Please return each record below exactly, with nothing left out.

SUPPLIED MATERIAL below:

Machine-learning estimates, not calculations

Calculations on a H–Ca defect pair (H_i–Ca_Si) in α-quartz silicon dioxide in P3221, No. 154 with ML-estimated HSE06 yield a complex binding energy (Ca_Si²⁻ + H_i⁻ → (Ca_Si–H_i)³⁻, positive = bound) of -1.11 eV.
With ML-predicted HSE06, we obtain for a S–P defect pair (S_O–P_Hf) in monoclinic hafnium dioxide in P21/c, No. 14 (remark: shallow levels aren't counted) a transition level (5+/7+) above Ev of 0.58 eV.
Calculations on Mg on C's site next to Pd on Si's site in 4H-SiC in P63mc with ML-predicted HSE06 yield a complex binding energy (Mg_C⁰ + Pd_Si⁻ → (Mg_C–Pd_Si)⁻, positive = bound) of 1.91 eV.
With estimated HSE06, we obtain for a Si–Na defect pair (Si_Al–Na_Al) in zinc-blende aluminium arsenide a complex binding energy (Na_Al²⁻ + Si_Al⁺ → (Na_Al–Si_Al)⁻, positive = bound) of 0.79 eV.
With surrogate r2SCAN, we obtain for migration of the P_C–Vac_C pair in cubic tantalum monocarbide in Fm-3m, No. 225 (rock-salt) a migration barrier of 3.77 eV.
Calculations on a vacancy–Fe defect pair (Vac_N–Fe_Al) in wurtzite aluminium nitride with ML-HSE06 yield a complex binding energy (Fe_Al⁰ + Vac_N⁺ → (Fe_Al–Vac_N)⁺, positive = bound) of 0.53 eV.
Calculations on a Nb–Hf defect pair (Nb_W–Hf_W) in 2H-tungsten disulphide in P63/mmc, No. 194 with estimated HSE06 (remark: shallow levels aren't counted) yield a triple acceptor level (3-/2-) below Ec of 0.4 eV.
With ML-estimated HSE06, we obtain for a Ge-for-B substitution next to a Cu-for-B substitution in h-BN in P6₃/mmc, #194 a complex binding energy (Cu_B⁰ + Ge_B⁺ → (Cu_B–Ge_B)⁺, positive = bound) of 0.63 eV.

End of SUPPLIED MATERIAL.

## TASK RESPONSE:
Machine-learning estimates, not calculations

Calculations on a H–Ca defect pair (H_i–Ca_Si) in α-quartz silicon dioxide in P3221, No. 154 with ML-estimated HSE06 yield a complex binding energy (Ca_Si²⁻ + H_i⁻ → (Ca_Si–H_i)³⁻, positive = bound) of -1.11 eV.
With ML-predicted HSE06, we obtain for a S–P defect pair (S_O–P_Hf) in monoclinic hafnium dioxide in P21/c, No. 14 (remark: shallow levels aren't counted) a transition level (5+/7+) above Ev of 0.58 eV.
Calculations on Mg on C's site next to Pd on Si's site in 4H-SiC in P63mc with ML-predicted HSE06 yield a complex binding energy (Mg_C⁰ + Pd_Si⁻ → (Mg_C–Pd_Si)⁻, positive = bound) of 1.91 eV.
With estimated HSE06, we obtain for a Si–Na defect pair (Si_Al–Na_Al) in zinc-blende aluminium arsenide a complex binding energy (Na_Al²⁻ + Si_Al⁺ → (Na_Al–Si_Al)⁻, positive = bound) of 0.79 eV.
With surrogate r2SCAN, we obtain for migration of the P_C–Vac_C pair in cubic tantalum monocarbide in Fm-3m, No. 225 (rock-salt) a migration barrier of 3.77 eV.
Calculations on a vacancy–Fe defect pair (Vac_N–Fe_Al) in wurtzite aluminium nitride with ML-HSE06 yield a complex binding energy (Fe_Al⁰ + Vac_N⁺ → (Fe_Al–Vac_N)⁺, positive = bound) of 0.53 eV.
Calculations on a Nb–Hf defect pair (Nb_W–Hf_W) in 2H-tungsten disulphide in P63/mmc, No. 194 with estimated HSE06 (remark: shallow levels aren't counted) yield a triple acceptor level (3-/2-) below Ec of 0.4 eV.
With ML-estimated HSE06, we obtain for a Ge-for-B substitution next to a Cu-for-B substitution in h-BN in P6₃/mmc, #194 a complex binding energy (Cu_B⁰ + Ge_B⁺ → (Cu_B–Ge_B)⁺, positive = bound) of 0.63 eV.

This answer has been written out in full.